### Work item
Up to the line containing "KTbMo2O8 & P-1", nothing is kept; from that line through the end of the data below, output every line exactly.

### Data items
Values estimated by a neural network for real and hypothetical materials (not calculations):

## Ga3RuBa in Pm, (10-1) slab
ML-r²SCAN results
surface energy per unit area: 0.9 J/m²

Estimates from a network trained on simulations for possibly hypothetical materials:

Compound & Space group & Case & Theory & Remark & VBM depth below vacuum [eV] \\
\hline
LiCu3RhSbO6(10-10) slab & P6322 & - & ML-r²SCAN & - & 4.76 \\
CsBiTe2 & Fd-3m & (100) surface & ML-r²SCAN+rVV10 & - & 4.45 \\
BiCdO2F(102) slab & Pnma & - & ML-r²SCAN+rVV10 & - & 5.60 \\
Na7TlCl8(01-15) slab & R-3m & - & ML-r²SCAN+rVV10 & - & 5.71 \\
C8H16LiNO(10-1) slab & P-1 & - & ML-r²SCAN+rVV10 & - & 4.39 \\
BaAgSb(11-24) slab & P63/mmc & - & ML-r²SCAN & - & 3.46 \\
sodium bismuth sulfide (NaBiS2) & C2/c & (010) surface & ML-r²SCAN+rVV10 & - & 4.85 \\
strontium telluride (SrTe) & Fm-3m & (100) surface & ML-r²SCAN+rVV10 & - & 4.73 \\
KTbMo2O8 & P-1 & (010) surface & ML-r²SCAN & 4f levels left out & 6.02 \\
BiTa2O5N(001) slab & P21 & - & ML-r²SCAN & - & 5.76 \\
ScAl7P8 & P3m1 & (0001) surface & ML-r²SCAN & - & 5.44 \\
InGa3O6 & Pbca & (010) surface & ML-r²SCAN & - & 7.06 \\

### Answer to this exercise
KTbMo2O8 & P-1 & (010) surface & ML-r²SCAN & 4f levels left out & 6.02 \\
BiTa2O5N(001) slab & P21 & - & ML-r²SCAN & - & 5.76 \\
ScAl7P8 & P3m1 & (0001) surface & ML-r²SCAN & - & 5.44 \\
InGa3O6 & Pbca & (010) surface & ML-r²SCAN & - & 7.06 \\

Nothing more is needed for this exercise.